YOUR TASK » Reproduce the data word for word, keeping every line complete.
Start of DATA BLOCK
At the ML-r2SCAN meta-GGA level, the (110) surface of MgSiAs2 (I-42d) (from the bulk band edges) shows a VBM depth below vacuum of 5.28 eV.
At the ML-HSE06 with spin–orbit coupling level, the interface of Zn₀.₂₅Mg₀.₇₅S with GaAs₀.₆₈₇₅P₀.₃₁₂₅, strained to InP (001) (remark: this method failed a lab check) shows a conduction-band edge of GaAs₀.₆₈₇₅P₀.₃₁₂₅ above that of Zn₀.₂₅Mg₀.₇₅S of -0.57 eV.
According to ML-HSE06 hybrid DFT, cubic MgLu₂O₄ (Fd3̄m, no. 227) has a static ε_r of 12.5.
According to ML-r2SCAN+rVV10, amorphous tungsten strontium yttrium oxide (Sr/(W+Sr+Y) = 0.18, Y/(W+Sr+Y) = 0.11) (remark: a learned potential made the glass) has a ρ of 5.61 g/cm³.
End of DATA BLOCK
TASK OUTPUT »
At the ML-r2SCAN meta-GGA level, the (110) surface of MgSiAs2 (I-42d) (from the bulk band edges) shows a VBM depth below vacuum of 5.28 eV.
At the ML-HSE06 with spin–orbit coupling level, the interface of Zn₀.₂₅Mg₀.₇₅S with GaAs₀.₆₈₇₅P₀.₃₁₂₅, strained to InP (001) (remark: this method failed a lab check) shows a conduction-band edge of GaAs₀.₆₈₇₅P₀.₃₁₂₅ above that of Zn₀.₂₅Mg₀.₇₅S of -0.57 eV.
According to ML-HSE06 hybrid DFT, cubic MgLu₂O₄ (Fd3̄m, no. 227) has a static ε_r of 12.5.
According to ML-r2SCAN+rVV10, amorphous tungsten strontium yttrium oxide (Sr/(W+Sr+Y) = 0.18, Y/(W+Sr+Y) = 0.11) (remark: a learned potential made the glass) has a ρ of 5.61 g/cm³.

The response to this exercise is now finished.